WHAT YOU HAVE TO DO: Lines below that include "Pnma" are the answer; copy each one.

THE DATA: Begin

DFT results

At the r²SCAN level, ZnV2O6 (P-1) shows a one-dimensional rms displacement of Zn atoms at 0 K of 0.043 angstrom, a one-dimensional rms displacement of V atoms at 0 K of 0.038 angstrom and a one-dimensional rms displacement of O atoms at 0 K of 0.058 angstrom.
According to r2SCAN+U, FeUO4 (Pca2_1) has a one-dimensional rms displacement of Fe atoms at 0 K of 0.043 angstrom, a one-dimensional rms displacement of U atoms at 0 K of 0.026 angstrom and a one-dimensional rms displacement of O atoms at 0 K of 0.059 angstrom.
According to r2SCAN+rVV10, KErS2 (R-3m) has a one-dimensional rms displacement of K atoms at 0 K of 0.059 angstrom, a one-dimensional rms displacement of Er atoms at 0 K of 0.034 angstrom and a one-dimensional rms displacement of S atoms at 0 K of 0.051 angstrom.
According to r²SCAN, high-pressure clinoenstatite (MgSiO3) (C2/c) has a one-dimensional rms displacement of Mg atoms at 0 K of 0.050 angstrom, a one-dimensional rms displacement of Si atoms at 0 K of 0.039 angstrom and a one-dimensional rms displacement of O atoms at 0 K of 0.052 angstrom.
According to r²SCAN, Sc6Sn2O (P-3m1) has a one-dimensional rms displacement of Sc atoms at 0 K of 0.047 angstrom, a one-dimensional rms displacement of Sn atoms at 0 K of 0.037 angstrom and a one-dimensional rms displacement of O atoms at 0 K of 0.058 angstrom.
According to r²SCAN, double perovskite Eu2HoTaO6 has a one-dimensional rms displacement of Eu atoms at 0 K of 0.036 angstrom, a one-dimensional rms displacement of Ho atoms at 0 K of 0.029 angstrom, a one-dimensional rms displacement of Ta atoms at 0 K of 0.027 angstrom and a one-dimensional rms displacement of O atoms at 0 K of 0.059 angstrom.
According to r²SCAN, RbNa2NbO4 (I-42m) has a one-dimensional rms displacement of Rb atoms at 0 K of 0.049 angstrom, a one-dimensional rms displacement of Na atoms at 0 K of 0.067 angstrom, a one-dimensional rms displacement of Nb atoms at 0 K of 0.038 angstrom and a one-dimensional rms displacement of O atoms at 0 K of 0.066 angstrom.
At the r2SCAN+U level, cubic Rb2MnF6 shows a one-dimensional rms displacement of Rb atoms at 0 K of 0.053 angstrom, a one-dimensional rms displacement of Mn atoms at 0 K of 0.046 angstrom and a one-dimensional rms displacement of F atoms at 0 K of 0.072 angstrom.
At the r²SCAN level, EuSnSbO6 (P312) shows a one-dimensional rms displacement of Eu atoms at 0 K of 0.033 angstrom, a one-dimensional rms displacement of Sn atoms at 0 K of 0.031 angstrom, a one-dimensional rms displacement of Sb atoms at 0 K of 0.030 angstrom and a one-dimensional rms displacement of O atoms at 0 K of 0.055 angstrom.
At the r2SCAN+rVV10 level, Cu2MoSe4 (I-42m) shows a one-dimensional rms displacement of Cu atoms at 0 K of 0.049 angstrom, a one-dimensional rms displacement of Mo atoms at 0 K of 0.035 angstrom and a one-dimensional rms displacement of Se atoms at 0 K of 0.045 angstrom.
According to r2SCAN+U, CoInGaO4 (Imma) has a one-dimensional rms displacement of Co atoms at 0 K of 0.040 angstrom, a one-dimensional rms displacement of In atoms at 0 K of 0.032 angstrom, a one-dimensional rms displacement of Ga atoms at 0 K of 0.036 angstrom and a one-dimensional rms displacement of O atoms at 0 K of 0.053 angstrom.
According to r2SCAN+rVV10, LiSCN (Pnma) has a one-dimensional rms displacement of Li atoms at 0 K of 0.102 angstrom, a one-dimensional rms displacement of C atoms at 0 K of 0.066 angstrom, a one-dimensional rms displacement of N atoms at 0 K of 0.076 angstrom and a one-dimensional rms displacement of S atoms at 0 K of 0.062 angstrom.
According to r²SCAN, Sr2CuO2F2 (I4/mmm) has a one-dimensional rms displacement of Sr atoms at 0 K of 0.038 angstrom, a one-dimensional rms displacement of Cu atoms at 0 K of 0.039 angstrom, a one-dimensional rms displacement of O atoms at 0 K of 0.059 angstrom and a one-dimensional rms displacement of F atoms at 0 K of 0.061 angstrom.
According to r2SCAN+U, K2CrCl5·H2O (Pnma) has a one-dimensional rms displacement of K atoms at 0 K of 0.073 angstrom, a one-dimensional rms displacement of Cr atoms at 0 K of 0.047 angstrom, a one-dimensional rms displacement of O atoms at 0 K of 0.073 angstrom, a one-dimensional rms displacement of H atoms at 0 K of 0.149 angstrom and a one-dimensional rms displacement of Cl atoms at 0 K of 0.066 angstrom.
At the r2SCAN+U level, Ca2V3O8 (C2/m) shows a one-dimensional rms displacement of Ca atoms at 0 K of 0.046 angstrom, a one-dimensional rms displacement of V atoms at 0 K of 0.040 angstrom and a one-dimensional rms displacement of O atoms at 0 K of 0.055 angstrom.
According to r2SCAN+rVV10, SnTeSe4 (C2/m) has a one-dimensional rms displacement of Sn atoms at 0 K of 0.041 angstrom, a one-dimensional rms displacement of Te atoms at 0 K of 0.041 angstrom and a one-dimensional rms displacement of Se atoms at 0 K of 0.046 angstrom.
According to r²SCAN, beta-CuSCN (P6_3mc) has a one-dimensional rms displacement of Cu atoms at 0 K of 0.055 angstrom, a one-dimensional rms displacement of C atoms at 0 K of 0.069 angstrom, a one-dimensional rms displacement of N atoms at 0 K of 0.078 angstrom and a one-dimensional rms displacement of S atoms at 0 K of 0.054 angstrom.
At the r2SCAN+U level, RbCrV2O7 (P2/c) shows a one-dimensional rms displacement of Rb atoms at 0 K of 0.051 angstrom, a one-dimensional rms displacement of Cr atoms at 0 K of 0.037 angstrom, a one-dimensional rms displacement of V atoms at 0 K of 0.038 angstrom and a one-dimensional rms displacement of O atoms at 0 K of 0.057 angstrom.
According to r²SCAN, Sc3Ti5N8 (R-3m) has a one-dimensional rms displacement of Sc atoms at 0 K of 0.037 angstrom, a one-dimensional rms displacement of Ti atoms at 0 K of 0.039 angstrom and a one-dimensional rms displacement of N atoms at 0 K of 0.049 angstrom.
At the r2SCAN+U level, Mg2MnHfO6 (R3) shows a one-dimensional rms displacement of Mg atoms at 0 K of 0.049 angstrom, a one-dimensional rms displacement of Mn atoms at 0 K of 0.033 angstrom, a one-dimensional rms displacement of Hf atoms at 0 K of 0.027 angstrom and a one-dimensional rms displacement of O atoms at 0 K of 0.052 angstrom.
At the r2SCAN+rVV10 level, Ba3AlS4Cl (Pnma) shows a one-dimensional rms displacement of Ba atoms at 0 K of 0.041 angstrom, a one-dimensional rms displacement of Al atoms at 0 K of 0.049 angstrom, a one-dimensional rms displacement of S atoms at 0 K of 0.058 angstrom and a one-dimensional rms displacement of Cl atoms at 0 K of 0.064 angstrom.
At the r2SCAN+U level, ZnIn2VO6 (P1) shows a one-dimensional rms displacement of Zn atoms at 0 K of 0.043 angstrom, a one-dimensional rms displacement of In atoms at 0 K of 0.033 angstrom, a one-dimensional rms displacement of V atoms at 0 K of 0.037 angstrom and a one-dimensional rms displacement of O atoms at 0 K of 0.055 angstrom.
According to r²SCAN, PrRhSn (P-62m) has a one-dimensional rms displacement of Pr atoms at 0 K of 0.036 angstrom, a one-dimensional rms displacement of Rh atoms at 0 K of 0.040 angstrom and a one-dimensional rms displacement of Sn atoms at 0 K of 0.036 angstrom.
According to r²SCAN, ThAg2P2 (P-3m1) has a one-dimensional rms displacement of Th atoms at 0 K of 0.029 angstrom, a one-dimensional rms displacement of Ag atoms at 0 K of 0.045 angstrom and a one-dimensional rms displacement of P atoms at 0 K of 0.048 angstrom.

THE DATA: End

WRITTEN ANSWER:
According to r2SCAN+rVV10, LiSCN (Pnma) has a one-dimensional rms displacement of Li atoms at 0 K of 0.102 angstrom, a one-dimensional rms displacement of C atoms at 0 K of 0.066 angstrom, a one-dimensional rms displacement of N atoms at 0 K of 0.076 angstrom and a one-dimensional rms displacement of S atoms at 0 K of 0.062 angstrom.
According to r2SCAN+U, K2CrCl5·H2O (Pnma) has a one-dimensional rms displacement of K atoms at 0 K of 0.073 angstrom, a one-dimensional rms displacement of Cr atoms at 0 K of 0.047 angstrom, a one-dimensional rms displacement of O atoms at 0 K of 0.073 angstrom, a one-dimensional rms displacement of H atoms at 0 K of 0.149 angstrom and a one-dimensional rms displacement of Cl atoms at 0 K of 0.066 angstrom.
At the r2SCAN+rVV10 level, Ba3AlS4Cl (Pnma) shows a one-dimensional rms displacement of Ba atoms at 0 K of 0.041 angstrom, a one-dimensional rms displacement of Al atoms at 0 K of 0.049 angstrom, a one-dimensional rms displacement of S atoms at 0 K of 0.058 angstrom and a one-dimensional rms displacement of Cl atoms at 0 K of 0.064 angstrom.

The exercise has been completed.